**Work to be completed**
All of the data needs to be repeated exactly.

**Input**
Computed values

Crystal & System & Functional & Remark & P–Si nearest-neighbour bond length for charge -4 [angstrom] & Displacement of P from the lattice site in charge state -4 [angstrom] \\
\hline
β-silicon nitride & point defect P$_\text{N}$, Wyckoff letter h, multiplicity 6, 3-fold coordinated by Si, mean bond length 1.74 Å & HSE06 & this charge state isn't settled & 2.15 & 1.98 \\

Compound; System; Functional; Remark; Adsorption energy with respect to half a free trimethylaluminium dimer [eV]
TMA on the clean Ru(0001) surface; molecular adsorption, coverage 0.99 nm⁻²; rev-vdW-DF2; "the same calculation in r2SCAN+rVV10 missed its lab check; at best metastable, as a reacted form is lower in r2SCAN+rVV10"; -1.44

{"compound": "GeSiC(110) surface", "space_group": "I4_1md", "system": "7.1 Å film", "method": "DFT-PBEsol", "surface energy σ [J/m²]": 1.27}
{"compound": "silver iron zirconium fluoride (AgFeZr2F11)", "space_group": "C2/m", "system": "substitutional Y on the Zr site, 1 in 4", "method": "PBEsol+DMFT", "largest persistent d-electron local moment in the paramagnet [μ_B]": 3.888, "maximum equal-time d-shell moment [μ_B]": 3.902}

**Response to the task**
Computed values

Crystal & System & Functional & Remark & P–Si nearest-neighbour bond length for charge -4 [angstrom] & Displacement of P from the lattice site in charge state -4 [angstrom] \\
\hline
β-silicon nitride & point defect P$_\text{N}$, Wyckoff letter h, multiplicity 6, 3-fold coordinated by Si, mean bond length 1.74 Å & HSE06 & this charge state isn't settled & 2.15 & 1.98 \\

Compound; System; Functional; Remark; Adsorption energy with respect to half a free trimethylaluminium dimer [eV]
TMA on the clean Ru(0001) surface; molecular adsorption, coverage 0.99 nm⁻²; rev-vdW-DF2; "the same calculation in r2SCAN+rVV10 missed its lab check; at best metastable, as a reacted form is lower in r2SCAN+rVV10"; -1.44

{"compound": "GeSiC(110) surface", "space_group": "I4_1md", "system": "7.1 Å film", "method": "DFT-PBEsol", "surface energy σ [J/m²]": 1.27}
{"compound": "silver iron zirconium fluoride (AgFeZr2F11)", "space_group": "C2/m", "system": "substitutional Y on the Zr site, 1 in 4", "method": "PBEsol+DMFT", "largest persistent d-electron local moment in the paramagnet [μ_B]": 3.888, "maximum equal-time d-shell moment [μ_B]": 3.902}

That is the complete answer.